## AIM OF THE EXERCISE:
Scan the listing for "Cmcm" and copy out each line that has it.

## DATA FOR THIS TASK:

Segment Open

crystal & symmetry & functional & result \\
\hline
Ca$_2$Pt$_4$Ga$_3$Bi & P$\bar{4}$m2 & r2SCAN meta-GGA & main component V$_{zz}$ of the EFG tensor at Ca 1.78 ×10²¹ V/m²; asymmetry parameter η of the Ca EFG tensor 0.32; magnitude of the Ca quadrupole coupling constant 1.76 MHz; highest Ca NQR frequency 0.373 MHz; main component V$_{zz}$ of the EFG tensor at Bi -27.6 ×10²¹ V/m²; asymmetry parameter η of the Bi EFG tensor 0.00 \\
ScZrTi$_2$P$_2$ & I4mm & r2SCAN meta-GGA & main component V$_{zz}$ of the EFG tensor at Sc -2.47 ×10²¹ V/m²; asymmetry parameter η of the Sc EFG tensor 0.01; magnitude of the Sc quadrupole coupling constant 13.1 MHz; highest Sc NQR frequency 2.81 MHz; main component V$_{zz}$ of the EFG tensor at Zr -5.69 ×10²¹ V/m²; asymmetry parameter η of the Zr EFG tensor 0.01 \\
La$_2$SnSi$_2$ & P4/mbm & r2SCAN meta-GGA & main component V$_{zz}$ of the EFG tensor at La 10.6 ×10²¹ V/m²; asymmetry parameter η of the La EFG tensor 0.34; magnitude of the La quadrupole coupling constant 52.9 MHz; highest La NQR frequency 11.2 MHz; main component V$_{zz}$ of the EFG tensor at Sn -23.1 ×10²¹ V/m²; asymmetry parameter η of the Sn EFG tensor 0.00 \\
Ca$_2$SnI$_6$ & P$\bar{3}$1m & r2SCAN+rVV10 & main component V$_{zz}$ of the EFG tensor at I 12.4 ×10²¹ V/m²; asymmetry parameter η of the I EFG tensor 0.20; magnitude of the I quadrupole coupling constant 206 MHz; highest I NQR frequency 61.2 MHz \\
NiPt$_4$CuGa$_2$ & P4/mmm & r2SCAN meta-GGA & main component V$_{zz}$ of the EFG tensor at Ni 2.65 ×10²¹ V/m²; asymmetry parameter η of the Ni EFG tensor 0.00; magnitude of the Ni quadrupole coupling constant 10.4 MHz; highest Ni NQR frequency 5.20 MHz; main component V$_{zz}$ of the EFG tensor at Cu 0.89 ×10²¹ V/m²; asymmetry parameter η of the Cu EFG tensor 0.00 \\
LiTb$_2$FeO$_6$ & R$\bar{3}$ & r2SCAN+U & main component V$_{zz}$ of the EFG tensor at O 8.00 ×10²¹ V/m²; asymmetry parameter η of the O EFG tensor 0.36; magnitude of the O quadrupole coupling constant 4.95 MHz; highest O NQR frequency 1.45 MHz \\
Nb$_2$Pd$_9$Al & P4/mmm & r2SCAN meta-GGA & main component V$_{zz}$ of the EFG tensor at Nb 1.68 ×10²¹ V/m²; asymmetry parameter η of the Nb EFG tensor 0.00; magnitude of the Nb quadrupole coupling constant 13.0 MHz; highest Nb NQR frequency 2.17 MHz; main component V$_{zz}$ of the EFG tensor at Al 0.05 ×10²¹ V/m²; asymmetry parameter η of the Al EFG tensor 0.00 \\
Rb2PbCuF6 & I4/m & r2SCAN+U & main component V$_{zz}$ of the EFG tensor at Rb -0.93 ×10²¹ V/m²; asymmetry parameter η of the Rb EFG tensor 0.00; magnitude of the Rb quadrupole coupling constant 3.00 MHz; highest Rb NQR frequency 1.50 MHz; main component V$_{zz}$ of the EFG tensor at Pb -12.9 ×10²¹ V/m²; asymmetry parameter η of the Pb EFG tensor 0.02 \\
La2NiGa7 & P-4m2 & r2SCAN meta-GGA & main component V$_{zz}$ of the EFG tensor at La -4.24 ×10²¹ V/m²; asymmetry parameter η of the La EFG tensor 0.55; magnitude of the La quadrupole coupling constant 21.1 MHz; highest La NQR frequency 4.38 MHz; main component V$_{zz}$ of the EFG tensor at Ni -1.26 ×10²¹ V/m²; asymmetry parameter η of the Ni EFG tensor 0.00 \\
monoclinic Tl2Ca2USe6 & C2/m & r2SCAN+rVV10 & main component V$_{zz}$ of the EFG tensor at Tl -4.93 ×10²¹ V/m²; asymmetry parameter η of the Tl EFG tensor 0.19; main component V$_{zz}$ of the EFG tensor at Ca 0.68 ×10²¹ V/m²; asymmetry parameter η of the Ca EFG tensor 0.08; magnitude of the Ca quadrupole coupling constant 0.672 MHz; highest Ca NQR frequency 0.144 MHz \\
Na$_3$Cr$_2$PaTe$_6$ & C2/m & r2SCAN+rVV10 & main component V$_{zz}$ of the EFG tensor at Cr -0.43 ×10²¹ V/m²; asymmetry parameter η of the Cr EFG tensor 0.42; magnitude of the Cr quadrupole coupling constant 1.57 MHz; highest Cr NQR frequency 0.806 MHz \\
SrPtGeO$_5$ & C2/c & r2SCAN meta-GGA & main component V$_{zz}$ of the EFG tensor at Sr 13.1 ×10²¹ V/m²; asymmetry parameter η of the Sr EFG tensor 0.29; magnitude of the Sr quadrupole coupling constant 96.7 MHz; highest Sr NQR frequency 16.0 MHz; main component V$_{zz}$ of the EFG tensor at Ge 2.43 ×10²¹ V/m²; asymmetry parameter η of the Ge EFG tensor 0.15 \\
LiTiO(AsO$_4$) & Pnma & r2SCAN meta-GGA & main component V$_{zz}$ of the EFG tensor at Li -0.106 ×10²¹ V/m²; asymmetry parameter η of the Li EFG tensor 0.27; magnitude of the Li quadrupole coupling constant 0.103 MHz; highest Li NQR frequency 0.052 MHz; main component V$_{zz}$ of the EFG tensor at Ti -4.39 ×10²¹ V/m²; asymmetry parameter η of the Ti EFG tensor 0.05 \\
PdAu2Al2 & Cmc21 & r2SCAN meta-GGA & main component V$_{zz}$ of the EFG tensor at Pd -1.27 ×10²¹ V/m²; asymmetry parameter η of the Pd EFG tensor 0.55; magnitude of the Pd quadrupole coupling constant 20.3 MHz; highest Pd NQR frequency 5.77 MHz \\
Ti$_5$Co$_6$In & Cmmm & r2SCAN meta-GGA & main component V$_{zz}$ of the EFG tensor at In -2.32 ×10²¹ V/m²; asymmetry parameter η of the In EFG tensor 0.28; magnitude of the In quadrupole coupling constant 43.3 MHz; highest In NQR frequency 7.17 MHz \\
La$_8$Rh$_2$IrPt & P2/m & r2SCAN meta-GGA & main component V$_{zz}$ of the EFG tensor at Rh -9.09 ×10²¹ V/m²; asymmetry parameter η of the Rh EFG tensor 0.75 \\
MnGa2WO8 & Cmmm & r2SCAN+U & main component V$_{zz}$ of the EFG tensor at Mn -6.41 ×10²¹ V/m²; asymmetry parameter η of the Mn EFG tensor 0.28; magnitude of the Mn quadrupole coupling constant 51.1 MHz; highest Mn NQR frequency 15.1 MHz; main component V$_{zz}$ of the EFG tensor at Ga 8.16 ×10²¹ V/m²; asymmetry parameter η of the Ga EFG tensor 0.24 \\
V$_4$InC$_2$P & P$\bar{6}$m2 & r2SCAN meta-GGA & main component V$_{zz}$ of the EFG tensor at P -3.52 ×10²¹ V/m²; asymmetry parameter η of the P EFG tensor 0.00 \\
SrScMg2In4 & R-3m & r2SCAN meta-GGA & main component V$_{zz}$ of the EFG tensor at Sr 0.02 ×10²¹ V/m²; main component V$_{zz}$ of the EFG tensor at Sc -1.61 ×10²¹ V/m²; asymmetry parameter η of the Sc EFG tensor 0.00; magnitude of the Sc quadrupole coupling constant 8.58 MHz; highest Sc NQR frequency 1.84 MHz; main component V$_{zz}$ of the EFG tensor at Mg 0.86 ×10²¹ V/m² \\
KTb$_2$CuS$_4$ & Cmcm & r2SCAN meta-GGA & main component V$_{zz}$ of the EFG tensor at K 0.68 ×10²¹ V/m²; asymmetry parameter η of the K EFG tensor 0.64; magnitude of the K quadrupole coupling constant 0.990 MHz; highest K NQR frequency 0.527 MHz; main component V$_{zz}$ of the EFG tensor at Cu -2.46 ×10²¹ V/m²; asymmetry parameter η of the Cu EFG tensor 0.92 \\
TlMnNpCl$_6$ & P$\bar{3}$1c & r2SCAN+U & main component V$_{zz}$ of the EFG tensor at Tl -1.71 ×10²¹ V/m²; asymmetry parameter η of the Tl EFG tensor 0.00; main component V$_{zz}$ of the EFG tensor at Mn -0.096 ×10²¹ V/m²; asymmetry parameter η of the Mn EFG tensor 0.00; magnitude of the Mn quadrupole coupling constant 0.766 MHz; highest Mn NQR frequency 0.230 MHz \\
Hf$_4$CuIn & P4/mmm & r2SCAN meta-GGA & main component V$_{zz}$ of the EFG tensor at Cu -4.34 ×10²¹ V/m²; asymmetry parameter η of the Cu EFG tensor 0.00; magnitude of the Cu quadrupole coupling constant 23.1 MHz; highest Cu NQR frequency 11.5 MHz; main component V$_{zz}$ of the EFG tensor at In -12.9 ×10²¹ V/m²; asymmetry parameter η of the In EFG tensor 0.00 \\
MnSn$_2$O$_2$Br$_2$ & C2/m & r2SCAN+U+rVV10 & main component V$_{zz}$ of the EFG tensor at Mn -7.11 ×10²¹ V/m²; asymmetry parameter η of the Mn EFG tensor 0.18; magnitude of the Mn quadrupole coupling constant 56.7 MHz; highest Mn NQR frequency 16.9 MHz; main component V$_{zz}$ of the EFG tensor at Sn -22.8 ×10²¹ V/m²; asymmetry parameter η of the Sn EFG tensor 0.49 \\
EuMgNi$_2$Ge$_2$ & P$\bar{3}$m1 & r2SCAN meta-GGA & main component V$_{zz}$ of the EFG tensor at Eu -3.37 ×10²¹ V/m²; asymmetry parameter η of the Eu EFG tensor 0.04; magnitude of the Eu quadrupole coupling constant 73.7 MHz; highest Eu NQR frequency 22.1 MHz; main component V$_{zz}$ of the EFG tensor at Mg 1.55 ×10²¹ V/m²; asymmetry parameter η of the Mg EFG tensor 0.01 \\
SrZnOSe & P2$_1$2$_1$2$_1$ & r2SCAN meta-GGA & main component V$_{zz}$ of the EFG tensor at Sr -7.83 ×10²¹ V/m²; asymmetry parameter η of the Sr EFG tensor 0.18; magnitude of the Sr quadrupole coupling constant 57.7 MHz; highest Sr NQR frequency 9.60 MHz; main component V$_{zz}$ of the EFG tensor at Zn -4.95 ×10²¹ V/m²; asymmetry parameter η of the Zn EFG tensor 0.48 \\
Zr$_6$GaSn & Pm$\bar{3}$ & r2SCAN meta-GGA & main component V$_{zz}$ of the EFG tensor at Zr 10.9 ×10²¹ V/m²; asymmetry parameter η of the Zr EFG tensor 0.04; magnitude of the Zr quadrupole coupling constant 46.4 MHz; highest Zr NQR frequency 13.9 MHz; main component V$_{zz}$ of the EFG tensor at Ga 0.00 ×10²¹ V/m²; main component V$_{zz}$ of the EFG tensor at Sn 0.00 ×10²¹ V/m² \\
La$_3$Co$_3$Al & Cmcm & r2SCAN meta-GGA & main component V$_{zz}$ of the EFG tensor at Al -2.18 ×10²¹ V/m²; asymmetry parameter η of the Al EFG tensor 0.81; magnitude of the Al quadrupole coupling constant 7.72 MHz; highest Al NQR frequency 2.11 MHz \\
TlAg2IF2 & P21/m & r2SCAN meta-GGA & main component V$_{zz}$ of the EFG tensor at F -0.81 ×10²¹ V/m²; asymmetry parameter η of the F EFG tensor 0.37 \\
Cs$_3$Re$_3$S$_4$I$_4$ & Fm$\bar{3}$m & r2SCAN+rVV10 & main component V$_{zz}$ of the EFG tensor at Cs -2.28 ×10²¹ V/m²; asymmetry parameter η of the Cs EFG tensor 0.10; magnitude of the Cs quadrupole coupling constant 0.189 MHz; highest Cs NQR frequency 0.041 MHz; main component V$_{zz}$ of the EFG tensor at Re 4.55 ×10²¹ V/m²; asymmetry parameter η of the Re EFG tensor 0.00 \\
CaLaPt & Amm2 & r2SCAN meta-GGA & main component V$_{zz}$ of the EFG tensor at Ca -4.06 ×10²¹ V/m²; asymmetry parameter η of the Ca EFG tensor 0.52; magnitude of the Ca quadrupole coupling constant 4.01 MHz; highest Ca NQR frequency 0.835 MHz; main component V$_{zz}$ of the EFG tensor at La 10.2 ×10²¹ V/m²; asymmetry parameter η of the La EFG tensor 0.86 \\
Ni$_8$P$_2$S & C2/m & r2SCAN meta-GGA & main component V$_{zz}$ of the EFG tensor at P -1.62 ×10²¹ V/m²; asymmetry parameter η of the P EFG tensor 0.35; main component V$_{zz}$ of the EFG tensor at S 2.48 ×10²¹ V/m²; asymmetry parameter η of the S EFG tensor 0.53; magnitude of the S quadrupole coupling constant 4.16 MHz; highest S NQR frequency 2.18 MHz \\
BaRuZnP & P4/nmm & r2SCAN meta-GGA & main component V$_{zz}$ of the EFG tensor at P -1.73 ×10²¹ V/m²; asymmetry parameter η of the P EFG tensor 0.00 \\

First-principles data

formula, symmetry, functional, net moment [μB/atom]
IrCoCuAl, F-43m, vdW-DF, 0.27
Computed values

MgCrB$_4$ in Pbam by PBEsol -> total magnetic moment per atom 0.00 μ_B/atom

| rhombohedral AgCu3NiO12Ta3 | No. 148 | temperature: 300 | - | Boltzmann equation in PET-OMat, on a structure that the potential relaxed and DFT didn't | - | mean phonon thermal conductivity κph at 300 K from the Peierls-Boltzmann equation with a learned interatomic potential 3.97 W/mK; κL along the highest-κL direction (BTE, MLIP, 300 K) 4.22 W/mK; lattice contribution to the thermal conductivity at 300 K, minimized over direction (Boltzmann equation, ML interatomic potential) 3.85 W/mK; max-to-min anisotropy ratio of the phonon thermal conductivity at 300 K from BTE calculations with a machine-learned force field 1.10; average isotopically pure lattice thermal conductivity at 300 K (BTE, machine-learning potential) 4.00 W/mK; mode-averaged relative phonon linewidth ⟨Γ/ω⟩ (MLFF + BTE, 300 K) 2.56 % |
| orthorhombic Bi2Rb3Y | No. 72 | temperature: 300 | - | Boltzmann equation in PET-MAD, on a structure that the potential relaxed and DFT didn't | - | mean phonon thermal conductivity κph at 300 K from the Peierls-Boltzmann equation with a learned interatomic potential 0.58 W/mK; κL along the highest-κL direction (BTE, MLIP, 300 K) 0.85 W/mK; lattice contribution to the thermal conductivity at 300 K, minimized over direction (Boltzmann equation, ML interatomic potential) 0.41 W/mK; max-to-min anisotropy ratio of the phonon thermal conductivity at 300 K from BTE calculations with a machine-learned force field 2.10; average isotopically pure lattice thermal conductivity at 300 K (BTE, machine-learning potential) 0.58 W/mK; mode-averaged relative phonon linewidth ⟨Γ/ω⟩ (MLFF + BTE, 300 K) 3.01 % |
| cubic BiCs3Te3 | No. 198 | temperature: 300 | - | Boltzmann equation in PET-MAD, on a structure that the potential relaxed and DFT didn't | - | mean phonon thermal conductivity κph at 300 K from the Peierls-Boltzmann equation with a learned interatomic potential 0.15 W/mK; κL along the highest-κL direction (BTE, MLIP, 300 K) 0.15 W/mK; lattice contribution to the thermal conductivity at 300 K, minimized over direction (Boltzmann equation, ML interatomic potential) 0.15 W/mK; max-to-min anisotropy ratio of the phonon thermal conductivity at 300 K from BTE calculations with a machine-learned force field 1.00; average isotopically pure lattice thermal conductivity at 300 K (BTE, machine-learning potential) 0.15 W/mK; mode-averaged relative phonon linewidth ⟨Γ/ω⟩ (MLFF + BTE, 300 K) 6.26 % |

Calculated properties

CrFe$_3$Rh$_6$ (P2$_1$/m) | r2SCAN | average Cr Bader charge: 0.90 e | average Fe Bader charge: 0.66 e | average Rh Bader charge: -0.48 e
TaWTeSe$_3$ (Pm) | r2SCAN+rVV10 | average Ta Bader charge: 1.59 e | average W Bader charge: 1.00 e | average Te Bader charge: -0.36 e | average Se Bader charge: -0.75 e
Pt2As (P63/mmc) | r2SCAN | average Pt Bader charge: -0.22 e | average As Bader charge: 0.44 e
KNb$_{13}$O$_{33}$ (C2/m) | r2SCAN | average K Bader charge: 0.88 e | average Nb Bader charge: 2.89 e | average O Bader charge: -1.16 e
YSc$_2$Au (Cmcm) | r2SCAN | average Y Bader charge: 1.12 e | average Sc Bader charge: 0.86 e | average Au Bader charge: -2.85 e
Ba$_2$BiAs (Cmcm) | r2SCAN+rVV10 | average Ba Bader charge: 1.25 e | average Bi Bader charge: -1.05 e | average As Bader charge: -1.44 e
NaCaFeF$_6$ (P321) | r2SCAN+U | average Na Bader charge: 0.91 e | average Ca Bader charge: 1.71 e | average Fe Bader charge: 2.14 e | average F Bader charge: -0.79 e
La2FeIn8 (P4/mmm) | r2SCAN | average La Bader charge: 1.23 e | average Fe Bader charge: -0.08 e | average In Bader charge: -0.30 e
Ba$_3$In$_2$PuO$_9$ (P-3m1) | r2SCAN+U | average Ba Bader charge: 1.60 e | average In Bader charge: 1.97 e | average Pu Bader charge: 2.63 e | average O Bader charge: -1.26 e
HgPdF4 (P21/c) | r2SCAN | average Hg Bader charge: 1.36 e | average Pd Bader charge: 1.33 e | average F Bader charge: -0.67 e
Zr$_4$Nb$_2$C$_3$Bi$_3$ (C2/c) | r2SCAN | average Zr Bader charge: 1.61 e | average Nb Bader charge: 1.24 e | average C Bader charge: -2.09 e | average Bi Bader charge: -0.88 e
ordered CsCd$_{0.5}$Zn$_{0.5}$Cl$_3$ (Fm-3m) | r2SCAN+rVV10 | average Cs Bader charge: 0.87 e | average Cd Bader charge: 1.24 e | average Zn Bader charge: 1.25 e | average Cl Bader charge: -0.71 e
Ba7ZnBi2O2 (I4/mmm) | r2SCAN+rVV10 | average Ba Bader charge: 1.20 e | average Zn Bader charge: -1.73 e | average Bi Bader charge: -1.86 e | average O Bader charge: -1.49 e
Ca$_6$Zn$_5$Al (Cmmm) | r2SCAN | average Ca Bader charge: 1.29 e | average Zn Bader charge: -1.26 e | average Al Bader charge: -1.44 e
fluorite-type PtSn$_2$ | r2SCAN | average Pt Bader charge: -1.29 e | average Sn Bader charge: 0.64 e
Zr$_5$ZnSb$_9$ (P4/n) | r2SCAN | average Zr Bader charge: 1.45 e | average Zn Bader charge: -0.20 e | average Sb Bader charge: -0.78 e
EuAg2Al3 (P6/mmm) | r2SCAN | average Eu Bader charge: 1.32 e | average Ag Bader charge: -1.36 e | average Al Bader charge: 0.47 e
AuInP$_2$ (C2/m) | r2SCAN | average Au Bader charge: -0.47 e | average In Bader charge: 0.74 e | average P Bader charge: -0.14 e
CaLaGa$_3$S$_7$ (P2$_1$) | r2SCAN | average Ca Bader charge: 1.59 e | average La Bader charge: 2.01 e | average Ga Bader charge: 1.33 e | average S Bader charge: -1.09 e
La$_2$Mo$_2$O$_9$ (P1) | r2SCAN | average La Bader charge: 2.27 e | average Mo Bader charge: 2.75 e | average O Bader charge: -1.12 e
Ba4CaCu2O6(CO3) (Amm2) | r2SCAN+U (remark: Its Cu is formally divalent, but has no moment here. Opposed spins weren't tried, and may lie lower and have a far wider gap, so this state and its values may be false) | average Ba Bader charge: 1.57 e | average Ca Bader charge: 1.53 e | average Cu Bader charge: 0.82 e | average C Bader charge: 2.31 e | average O Bader charge: -1.30 e
WNi2Ru (P4/mmm) | r2SCAN | average W Bader charge: 0.85 e | average Ni Bader charge: -0.20 e | average Ru Bader charge: -0.45 e
C$_{19}$H$_{21}$NO$_3$ (P1) | r2SCAN+rVV10 | average C Bader charge: 0.18 e | average H Bader charge: 0.07 e | average O Bader charge: -1.20 e | average N Bader charge: -1.32 e
Cs5LiBi2 (P63/mmc) | r2SCAN+rVV10 | average Cs Bader charge: 0.64 e | average Li Bader charge: 0.84 e | average Bi Bader charge: -2.02 e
Simulation summary

When nickel at the palladium position in a sheet of FePd2O6 (1 out of 8) is calculated with DFT-LDA, the vacuum work function is 7.32 eV.
When the (11-20) surface of Zr4SiC2P [P-6m2] (5.0 Å film) is calculated with r2SCAN+SOC, the vacuum work function is 3.39 eV.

Segment Closed

## EXERCISE RESULT:
KTb$_2$CuS$_4$ & Cmcm & r2SCAN meta-GGA & main component V$_{zz}$ of the EFG tensor at K 0.68 ×10²¹ V/m²; asymmetry parameter η of the K EFG tensor 0.64; magnitude of the K quadrupole coupling constant 0.990 MHz; highest K NQR frequency 0.527 MHz; main component V$_{zz}$ of the EFG tensor at Cu -2.46 ×10²¹ V/m²; asymmetry parameter η of the Cu EFG tensor 0.92 \\
La$_3$Co$_3$Al & Cmcm & r2SCAN meta-GGA & main component V$_{zz}$ of the EFG tensor at Al -2.18 ×10²¹ V/m²; asymmetry parameter η of the Al EFG tensor 0.81; magnitude of the Al quadrupole coupling constant 7.72 MHz; highest Al NQR frequency 2.11 MHz \\
YSc$_2$Au (Cmcm) | r2SCAN | average Y Bader charge: 1.12 e | average Sc Bader charge: 0.86 e | average Au Bader charge: -2.85 e
Ba$_2$BiAs (Cmcm) | r2SCAN+rVV10 | average Ba Bader charge: 1.25 e | average Bi Bader charge: -1.05 e | average As Bader charge: -1.44 e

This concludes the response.